*Task to carry out*
Two lines in the data below mark the range: the one with "Be 4.061 -4.198 -6.748" and the one with "Te 5.418 -2.673 2.726". Return both, along with every line between them, exactly.
★ ★ ★ ★
Relaxed point defects in Be2TeSe (I-42d)

Each is one defect in a periodic cell, named by the atoms that it adds and removes. Nearby atoms may have rearranged, and its site needn't be the most stable one. Unless it was free, the lattice is the bulk crystal's, which may come from another functional.

Te in place of one Be atom (Be23Se12Te13, charge +2), relaxed in r2SCAN+rVV10:
48
Lattice="2.6976 -8.0927 -5.3897 2.6976 8.0927 -5.3897 8.0927 -2.6976 5.3897" pbc="T T T"
Te 5.406 -2.611 -8.167
Te 5.179 2.796 -7.889
Se 8.301 -0.387 -7.732
Be 3.959 -4.045 -6.91
Be 6.688 -1.33 -6.582
Be 3.972 1.071 -6.646
Se 5.585 -5.012 -5.779
Te 2.696 2.7 -5.38
Te 8.16 -2.74 -5.321
Se 5.384 -0.033 -5.349
Se 10.828 -0.01 -5.336
Be 6.617 1.337 -4.051
Te 4.412 -6.699 -4.036
Be 11.892 -4.052 -4.014
Be 6.614 -3.992 -4.021
Be 4.162 -1.356 -4.028
Be 9.604 -1.337 -3.997
Be 4.207 4.047 -4.047
Se 5.451 2.713 -2.754
Te 8.032 -5.44 -2.704
Se 5.363 -2.701 -2.704
Se 10.751 -2.72 -2.67
Te 2.674 0.028 -2.707
Te 8.085 -0.005 -2.687
Be 4.102 1.534 -1.464
Be 9.399 -9.168 -1.424
Be 1.401 -1.527 -1.391
Be 6.708 -1.49 -1.351
Be 9.437 1.485 -1.353
Be 6.761 3.878 -1.355
Be 6.799 -6.927 -1.253
Be 4.094 -3.856 -1.291
Be 9.369 -3.906 -1.348
Te 10.609 5.325 -0.171
Te 5.405 -5.413 -0.007
Te 10.765 -5.379 -0.019
Se 2.701 -2.683 0.019
Se 8.06 -2.687 -0.022
Te 5.332 0.023 -0.01
Se 8.085 2.68 -0.017
Be 9.263 -6.694 1.309
Be 6.934 -4.063 1.317
Be 9.251 -1.359 1.328
Be 6.85 1.36 1.311
Be 3.962 -1.422 1.369
Se 8.066 0.038 2.629
Se 8.099 -5.4 2.696
Te 5.471 -2.746 2.7

Te in place of one Be atom (Be23Se12Te13, charge +1, atomic moments summing to 0.6 μB), loosely relaxed in r2SCAN+rVV10:
48
Lattice="2.6976 -8.0927 -5.3897 2.6976 8.0927 -5.3897 8.0927 -2.6976 5.3897" pbc="T T T"
Te 5.385 -2.61 -8.174
Te 5.138 2.835 -7.873
Se 8.31 -0.383 -7.746
Be 3.964 -4.075 -6.922
Be 3.962 1.095 -6.654
Be 6.689 -1.328 -6.604
Se 5.61 -5.03 -5.823
Se 5.379 -0.032 -5.364
Se 5.371 5.421 -5.369
Te 8.167 -2.727 -5.323
Se 10.843 -0.022 -5.331
Be 11.918 -4.026 -4.078
Be 6.617 1.335 -4.065
Be 6.623 -4.014 -4.042
Be 4.162 -1.364 -4.036
Be 9.613 -1.336 -4
Be 4.192 4.05 -4.047
Te 4.621 -6.458 -3.802
Se 5.449 2.706 -2.767
Te 8.062 -5.445 -2.703
Se 5.359 -2.718 -2.71
Se 10.759 -2.723 -2.677
Te 2.664 0.001 -2.713
Te 8.08 -0.009 -2.692
Se 10.774 2.699 -2.702
Be 4.096 1.511 -1.485
Be 9.423 -9.247 -1.393
Be 9.392 -3.911 -1.355
Be 1.338 -1.498 -1.359
Be 6.706 -1.504 -1.358
Be 9.424 1.492 -1.354
Be 6.76 3.88 -1.362
Be 6.822 -6.952 -1.253
Be 4.043 -3.849 -1.287
Te 10.653 5.339 -0.12
Te 5.397 -5.42 -0.031
Te 10.772 -5.399 -0.023
Se 8.059 -2.703 -0.029
Te 5.327 0.01 -0.02
Te 10.76 -0.004 0.022
Se 8.068 2.671 -0.018
Be 9.247 -6.693 1.318
Be 6.905 -4.065 1.319
Be 9.244 -1.369 1.335
Be 6.854 1.339 1.305
Be 3.936 -1.427 1.355
Se 8.053 0.012 2.634
Te 5.441 -2.739 2.678

Be in place of one Se atom (Be25Se11Te12, charge +4), loosely relaxed in r2SCAN+rVV10:
48
Lattice="2.6976 -8.0927 -5.3897 2.6976 8.0927 -5.3897 8.0927 -2.6976 5.3897" pbc="T T T"
Te 5.425 -2.688 -8.109
Be 3.604 -1.636 -7.161
Be 7.13 -1.405 -7.058
Be 3.769 1.569 -7.042
Be 4.101 -4.293 -6.683
Te 8.056 -2.664 -5.353
Te 8.111 2.686 -5.367
Se 5.441 -5.382 -5.338
Te 2.74 -2.7 -5.294
Te 2.714 2.708 -5.339
Be 12.023 -3.995 -4.205
Be 9.458 -1.155 -4.208
Be 4.395 3.941 -4.179
Be 4.219 -6.739 -4.058
Be 6.601 -4.053 -3.985
Be 3.998 -1.602 -3.581
Be 6.908 1.697 -3.643
Se 5.476 -8.014 -2.728
Te 2.773 -5.362 -2.674
Te 8.137 -5.373 -2.651
Se 10.738 -2.678 -2.698
Se 5.466 -2.737 -2.579
Te 8.113 -0.005 -2.624
Te 2.744 0.074 -2.634
Se 5.393 2.78 -2.599
Be 9.478 -9.27 -1.349
Be 6.786 -6.865 -1.315
Be 9.305 -3.844 -1.251
Be 1.374 -1.493 -1.322
Be 6.764 -1.48 -1.25
Be 4.105 1.517 -1.254
Be 9.474 1.559 -1.305
Be 6.797 3.97 -1.296
Be 4.066 -3.877 -1.241
Se 8.129 -8.063 -0.006
Se 2.733 -2.649 0.029
Te 0.045 0.039 -0.017
Te 5.458 0.036 0.039
Se 8.1 2.718 0.016
Se 8.092 -2.662 0.093
Be 6.897 -4.025 1.402
Be 3.978 -1.319 1.353
Be 9.301 -1.341 1.403
Be 6.937 1.369 1.39
Be 9.173 -6.812 1.468
Se 8.109 -5.369 2.728
Te 5.421 -2.661 2.73
Se 8.133 0.028 2.73

Be in place of one Se atom (Be25Se11Te12, charge -2), loosely relaxed in r2SCAN+rVV10:
48
Lattice="2.6976 -8.0927 -5.3897 2.6976 8.0927 -5.3897 8.0927 -2.6976 5.3897" pbc="T T T"
Te 5.371 2.713 -8.055
Te 5.38 -2.533 -7.979
Be 4.053 -4.112 -6.688
Be 4.035 1.118 -6.735
Be 6.895 -0.988 -6.578
Be 4.964 -0.521 -5.903
Te 2.693 -8.068 -5.383
Te 8.129 -2.73 -5.434
Se 5.374 5.419 -5.35
Se 5.379 -5.333 -5.336
Te 2.768 -2.572 -5.334
Te 8.032 2.628 -5.349
Be 6.306 -0.091 -4.622
Be 9.538 -1.338 -4.087
Be 4.187 -6.699 -4.005
Be 6.611 -3.988 -3.998
Be 11.946 -3.992 -4.025
Be 4.165 4.079 -3.96
Be 4.422 -1.175 -3.942
Se 10.718 -2.623 -2.77
Te 7.983 -0.044 -2.776
Se 5.455 -8.046 -2.73
Te 8.133 -5.351 -2.669
Se 5.33 2.731 -2.678
Se 10.774 2.709 -2.697
Se 5.388 -2.734 -2.589
Te 2.716 0.038 -2.638
Be 9.394 1.494 -1.39
Be 6.702 3.857 -1.382
Be 9.437 -9.256 -1.341
Be 6.744 -6.817 -1.339
Be 4.051 -3.939 -1.272
Be 9.479 -3.825 -1.342
Be 1.351 -1.477 -1.338
Be 6.773 -1.535 -1.319
Be 4.043 1.603 -1.32
Se 8.097 -8.044 -0.007
Se 8.113 -2.683 0.046
Te 5.425 0.026 -0.012
Te 10.771 0.028 -0.017
Se 8.096 2.706 -0.008
Be 6.856 -4.075 1.305
Be 3.921 -1.311 1.341
Be 9.328 -6.703 1.362
Be 9.325 -1.317 1.38
Be 6.905 1.378 1.358
Te 5.4 -2.687 2.694
Se 8.111 0.05 2.725

Be in place of one Se atom (Be25Se11Te12, charge -4), loosely relaxed in r2SCAN+rVV10:
48
Lattice="2.6976 -8.0927 -5.3897 2.6976 8.0927 -5.3897 8.0927 -2.6976 5.3897" pbc="T T T"
Te 5.418 -2.693 -8.095
Te 5.352 2.709 -8.092
Be 4.031 -4.118 -6.705
Be 4.06 1.069 -6.666
Be 6.681 -1.102 -6.649
Be 5.45 0.078 -5.656
Te 8.066 -2.718 -5.441
Te 2.736 -2.613 -5.353
Se 10.747 -0.02 -5.403
Se 5.407 5.375 -5.392
Se 5.366 -5.365 -5.35
Te 8.048 2.598 -5.318
Be 4.598 -0.865 -4.185
Be 9.525 -1.39 -4.068
Be 6.269 0.933 -4.096
Be 4.171 -6.735 -3.997
Be 11.977 -4.051 -4.011
Be 6.587 -3.996 -4.011
Be 4.167 4.008 -4.04
Se 5.419 -8.123 -2.757
Se 10.754 -2.683 -2.763
Te 8.085 -5.389 -2.667
Te 2.714 0.018 -2.665
Te 8.093 -0.019 -2.674
Se 5.373 2.677 -2.66
Se 10.793 2.683 -2.701
Te 8.101 5.365 -2.709
Se 5.409 -2.689 -2.642
Be 1.365 -1.505 -1.365
Be 9.413 -9.294 -1.344
Be 6.687 -6.906 -1.341
Be 4.091 -3.955 -1.33
Be 9.501 -3.881 -1.344
Be 6.805 -1.551 -1.338
Be 4.014 1.549 -1.323
Be 9.444 1.468 -1.329
Be 6.7 3.867 -1.324
Se 8.153 -2.687 0.038
Te 5.423 -0.001 -0.02
Te 10.796 -0.002 -0.036
Se 8.087 2.691 0.001
Te 10.778 5.383 -0.008
Be 9.325 -6.711 1.264
Be 6.917 -4.097 1.284
Be 3.919 -1.341 1.325
Be 9.346 -1.315 1.372
Be 6.877 1.362 1.364
Se 8.08 0.018 2.712

Be in place of one Se atom (Be25Se11Te12, charge +1, atomic moments summing to 0.6 μB), loosely relaxed in r2SCAN+rVV10:
48
Lattice="2.6976 -8.0927 -5.3897 2.6976 8.0927 -5.3897 8.0927 -2.6976 5.3897" pbc="T T T"
Te 5.352 -2.698 -8.144
Be 6.725 -1.164 -6.933
Be 4.094 1.152 -6.935
Be 4.061 -4.198 -6.748
Be 4.939 -0.393 -5.474
Se 5.401 -5.375 -5.395
Te 2.755 -2.637 -5.412
Te 7.991 -2.602 -5.419
Te 2.77 2.599 -5.422
Te 8.063 2.641 -5.392
Se 5.374 5.388 -5.384
Be 4.193 -6.724 -4.094
Be 11.958 -4.038 -4.103
Be 9.573 -1.315 -4.107
Be 4.192 4.024 -4.079
Be 6.59 -4.038 -4.035
Be 4.161 -1.484 -3.781
Be 6.755 1.528 -3.78
Se 5.393 -8.059 -2.751
Se 10.748 -2.698 -2.776
Te 2.715 -5.377 -2.737
Te 8.103 -5.381 -2.694
Te 8.087 -0.051 -2.667
Se 5.35 2.732 -2.654
Se 10.783 2.678 -2.7
Te 8.078 5.404 -2.692
Se 5.412 -2.781 -2.591
Te 2.695 0.001 -2.65
Be 9.448 -9.274 -1.371
Be 6.747 -6.901 -1.372
Be 9.436 -3.862 -1.357
Be 4.01 -3.932 -1.296
Be 1.327 -1.52 -1.339
Be 6.742 -1.535 -1.288
Be 4.041 1.497 -1.305
Be 9.457 1.48 -1.346
Be 6.727 3.935 -1.334
Se 8.101 -8.065 -0.03
Se 8.092 -2.723 0.034
Te 5.4 -0.008 0.006
Se 8.073 2.689 -0.019
Be 9.291 -6.725 1.335
Be 3.892 -1.356 1.331
Be 6.875 -4.063 1.367
Be 9.309 -1.367 1.352
Be 6.897 1.346 1.352
Se 8.112 0.006 2.68
Te 8.083 -2.691 5.356

Be in place of one Se atom (Be25Se11Te12, charge +3, atomic moments summing to 0.4 μB), loosely relaxed in r2SCAN+rVV10:
48
Lattice="2.6976 -8.0927 -5.3897 2.6976 8.0927 -5.3897 8.0927 -2.6976 5.3897" pbc="T T T"
Te 5.365 -2.71 -8.116
Be 6.957 -1.34 -6.988
Be 3.944 1.325 -6.884
Be 4.096 -1.092 -6.769
Be 4.082 -4.286 -6.711
Te 2.71 -8.078 -5.393
Se 5.426 -5.389 -5.358
Te 2.766 -2.673 -5.389
Te 8.038 -2.638 -5.355
Te 2.739 2.675 -5.357
Te 8.1 2.689 -5.382
Be 9.511 -1.181 -4.163
Be 4.205 -6.738 -4.062
Be 11.975 -4.023 -4.143
Be 4.346 3.984 -4.142
Be 6.596 -4.053 -4.003
Be 4.008 -1.582 -3.685
Be 6.888 1.689 -3.662
Se 5.432 -8.045 -2.725
Te 2.741 -5.384 -2.683
Te 8.113 -5.39 -2.673
Se 10.732 -2.707 -2.725
Te 2.73 0.05 -2.655
Se 5.442 -2.733 -2.61
Te 8.109 -0.007 -2.634
Se 5.38 2.776 -2.606
Be 9.472 -9.277 -1.348
Be 6.761 -6.882 -1.333
Be 4.044 -3.89 -1.278
Be 9.354 -3.869 -1.311
Be 1.359 -1.492 -1.323
Be 6.753 -1.492 -1.268
Be 4.084 1.504 -1.272
Be 9.48 1.533 -1.306
Be 6.772 3.97 -1.298
Se 8.131 -8.05 -0.011
Se 2.72 -2.66 0.015
Te 5.429 0.016 0.032
Se 8.086 2.707 0.004
Se 8.104 -2.684 0.053
Be 6.9 -4.025 1.38
Be 3.947 -1.338 1.358
Be 9.299 -1.344 1.381
Be 6.919 1.36 1.374
Be 9.2 -6.801 1.466
Se 8.103 -5.373 2.718
Te 5.418 -2.673 2.726
Se 8.115 0.012 2.71

Be in place of one Se atom (Be25Se11Te12, charge -1, atomic moments summing to 0.6 μB), loosely relaxed in r2SCAN+rVV10:
48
★ ★ ★ ★
*Answer area*
Be 4.061 -4.198 -6.748
Be 4.939 -0.393 -5.474
Se 5.401 -5.375 -5.395
Te 2.755 -2.637 -5.412
Te 7.991 -2.602 -5.419
Te 2.77 2.599 -5.422
Te 8.063 2.641 -5.392
Se 5.374 5.388 -5.384
Be 4.193 -6.724 -4.094
Be 11.958 -4.038 -4.103
Be 9.573 -1.315 -4.107
Be 4.192 4.024 -4.079
Be 6.59 -4.038 -4.035
Be 4.161 -1.484 -3.781
Be 6.755 1.528 -3.78
Se 5.393 -8.059 -2.751
Se 10.748 -2.698 -2.776
Te 2.715 -5.377 -2.737
Te 8.103 -5.381 -2.694
Te 8.087 -0.051 -2.667
Se 5.35 2.732 -2.654
Se 10.783 2.678 -2.7
Te 8.078 5.404 -2.692
Se 5.412 -2.781 -2.591
Te 2.695 0.001 -2.65
Be 9.448 -9.274 -1.371
Be 6.747 -6.901 -1.372
Be 9.436 -3.862 -1.357
Be 4.01 -3.932 -1.296
Be 1.327 -1.52 -1.339
Be 6.742 -1.535 -1.288
Be 4.041 1.497 -1.305
Be 9.457 1.48 -1.346
Be 6.727 3.935 -1.334
Se 8.101 -8.065 -0.03
Se 8.092 -2.723 0.034
Te 5.4 -0.008 0.006
Se 8.073 2.689 -0.019
Be 9.291 -6.725 1.335
Be 3.892 -1.356 1.331
Be 6.875 -4.063 1.367
Be 9.309 -1.367 1.352
Be 6.897 1.346 1.352
Se 8.112 0.006 2.68
Te 8.083 -2.691 5.356

Be in place of one Se atom (Be25Se11Te12, charge +3, atomic moments summing to 0.4 μB), loosely relaxed in r2SCAN+rVV10:
48
Lattice="2.6976 -8.0927 -5.3897 2.6976 8.0927 -5.3897 8.0927 -2.6976 5.3897" pbc="T T T"
Te 5.365 -2.71 -8.116
Be 6.957 -1.34 -6.988
Be 3.944 1.325 -6.884
Be 4.096 -1.092 -6.769
Be 4.082 -4.286 -6.711
Te 2.71 -8.078 -5.393
Se 5.426 -5.389 -5.358
Te 2.766 -2.673 -5.389
Te 8.038 -2.638 -5.355
Te 2.739 2.675 -5.357
Te 8.1 2.689 -5.382
Be 9.511 -1.181 -4.163
Be 4.205 -6.738 -4.062
Be 11.975 -4.023 -4.143
Be 4.346 3.984 -4.142
Be 6.596 -4.053 -4.003
Be 4.008 -1.582 -3.685
Be 6.888 1.689 -3.662
Se 5.432 -8.045 -2.725
Te 2.741 -5.384 -2.683
Te 8.113 -5.39 -2.673
Se 10.732 -2.707 -2.725
Te 2.73 0.05 -2.655
Se 5.442 -2.733 -2.61
Te 8.109 -0.007 -2.634
Se 5.38 2.776 -2.606
Be 9.472 -9.277 -1.348
Be 6.761 -6.882 -1.333
Be 4.044 -3.89 -1.278
Be 9.354 -3.869 -1.311
Be 1.359 -1.492 -1.323
Be 6.753 -1.492 -1.268
Be 4.084 1.504 -1.272
Be 9.48 1.533 -1.306
Be 6.772 3.97 -1.298
Se 8.131 -8.05 -0.011
Se 2.72 -2.66 0.015
Te 5.429 0.016 0.032
Se 8.086 2.707 0.004
Se 8.104 -2.684 0.053
Be 6.9 -4.025 1.38
Be 3.947 -1.338 1.358
Be 9.299 -1.344 1.381
Be 6.919 1.36 1.374
Be 9.2 -6.801 1.466
Se 8.103 -5.373 2.718
Te 5.418 -2.673 2.726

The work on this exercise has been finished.